## Assignment
Repeat verbatim the lines of the data below, beginning with the line containing "ML-DFT (r2SCAN) run on glassy Sn0.46In0.39Zn0.15Ox" and continuing to the end.

---

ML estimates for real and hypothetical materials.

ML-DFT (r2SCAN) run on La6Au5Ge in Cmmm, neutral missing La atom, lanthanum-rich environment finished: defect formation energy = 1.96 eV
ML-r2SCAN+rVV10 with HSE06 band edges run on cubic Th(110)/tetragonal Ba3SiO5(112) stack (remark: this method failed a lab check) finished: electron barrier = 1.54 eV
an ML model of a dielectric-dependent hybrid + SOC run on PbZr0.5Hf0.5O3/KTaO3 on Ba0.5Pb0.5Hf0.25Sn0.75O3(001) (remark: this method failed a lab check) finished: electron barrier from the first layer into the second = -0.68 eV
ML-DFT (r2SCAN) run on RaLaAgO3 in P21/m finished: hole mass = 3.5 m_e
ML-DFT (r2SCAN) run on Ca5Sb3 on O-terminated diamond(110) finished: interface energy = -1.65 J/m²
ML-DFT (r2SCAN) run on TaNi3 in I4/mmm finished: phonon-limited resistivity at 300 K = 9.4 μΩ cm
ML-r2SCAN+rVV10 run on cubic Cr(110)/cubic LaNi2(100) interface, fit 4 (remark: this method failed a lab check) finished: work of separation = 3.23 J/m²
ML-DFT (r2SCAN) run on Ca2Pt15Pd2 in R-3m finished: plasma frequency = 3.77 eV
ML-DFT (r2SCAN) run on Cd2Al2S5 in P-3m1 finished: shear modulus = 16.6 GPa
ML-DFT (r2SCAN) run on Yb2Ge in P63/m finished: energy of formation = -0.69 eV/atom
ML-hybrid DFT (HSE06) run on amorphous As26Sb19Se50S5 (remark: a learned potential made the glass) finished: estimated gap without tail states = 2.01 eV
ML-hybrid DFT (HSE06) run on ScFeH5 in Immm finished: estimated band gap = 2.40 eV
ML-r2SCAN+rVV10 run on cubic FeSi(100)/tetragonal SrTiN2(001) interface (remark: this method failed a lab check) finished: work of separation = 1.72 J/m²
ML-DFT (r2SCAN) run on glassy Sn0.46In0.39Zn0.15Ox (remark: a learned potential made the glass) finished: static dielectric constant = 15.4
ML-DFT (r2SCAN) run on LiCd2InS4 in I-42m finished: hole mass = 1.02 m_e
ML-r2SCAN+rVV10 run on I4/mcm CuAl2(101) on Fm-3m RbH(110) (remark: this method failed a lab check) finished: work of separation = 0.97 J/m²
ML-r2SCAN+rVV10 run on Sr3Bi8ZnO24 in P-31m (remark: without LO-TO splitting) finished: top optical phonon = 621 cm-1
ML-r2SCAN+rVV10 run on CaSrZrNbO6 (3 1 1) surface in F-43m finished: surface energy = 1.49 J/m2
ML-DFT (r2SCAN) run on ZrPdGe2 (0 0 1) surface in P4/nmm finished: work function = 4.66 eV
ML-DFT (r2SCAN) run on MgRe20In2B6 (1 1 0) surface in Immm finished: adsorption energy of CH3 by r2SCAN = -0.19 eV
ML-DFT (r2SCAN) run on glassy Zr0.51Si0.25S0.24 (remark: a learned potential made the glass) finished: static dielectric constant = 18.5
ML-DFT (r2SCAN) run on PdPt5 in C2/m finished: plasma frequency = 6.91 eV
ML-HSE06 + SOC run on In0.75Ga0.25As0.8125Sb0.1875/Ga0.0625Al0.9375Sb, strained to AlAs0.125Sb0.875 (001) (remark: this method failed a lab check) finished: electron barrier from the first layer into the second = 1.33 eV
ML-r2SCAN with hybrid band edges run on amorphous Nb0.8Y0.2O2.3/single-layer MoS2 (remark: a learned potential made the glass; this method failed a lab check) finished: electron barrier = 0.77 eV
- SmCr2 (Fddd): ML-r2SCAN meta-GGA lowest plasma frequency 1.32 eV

---

## Exercise output
ML-DFT (r2SCAN) run on glassy Sn0.46In0.39Zn0.15Ox (remark: a learned potential made the glass) finished: static dielectric constant = 15.4
ML-DFT (r2SCAN) run on LiCd2InS4 in I-42m finished: hole mass = 1.02 m_e
ML-r2SCAN+rVV10 run on I4/mcm CuAl2(101) on Fm-3m RbH(110) (remark: this method failed a lab check) finished: work of separation = 0.97 J/m²
ML-r2SCAN+rVV10 run on Sr3Bi8ZnO24 in P-31m (remark: without LO-TO splitting) finished: top optical phonon = 621 cm-1
ML-r2SCAN+rVV10 run on CaSrZrNbO6 (3 1 1) surface in F-43m finished: surface energy = 1.49 J/m2
ML-DFT (r2SCAN) run on ZrPdGe2 (0 0 1) surface in P4/nmm finished: work function = 4.66 eV
ML-DFT (r2SCAN) run on MgRe20In2B6 (1 1 0) surface in Immm finished: adsorption energy of CH3 by r2SCAN = -0.19 eV
ML-DFT (r2SCAN) run on glassy Zr0.51Si0.25S0.24 (remark: a learned potential made the glass) finished: static dielectric constant = 18.5
ML-DFT (r2SCAN) run on PdPt5 in C2/m finished: plasma frequency = 6.91 eV
ML-HSE06 + SOC run on In0.75Ga0.25As0.8125Sb0.1875/Ga0.0625Al0.9375Sb, strained to AlAs0.125Sb0.875 (001) (remark: this method failed a lab check) finished: electron barrier from the first layer into the second = 1.33 eV
ML-r2SCAN with hybrid band edges run on amorphous Nb0.8Y0.2O2.3/single-layer MoS2 (remark: a learned potential made the glass; this method failed a lab check) finished: electron barrier = 0.77 eV
- SmCr2 (Fddd): ML-r2SCAN meta-GGA lowest plasma frequency 1.32 eV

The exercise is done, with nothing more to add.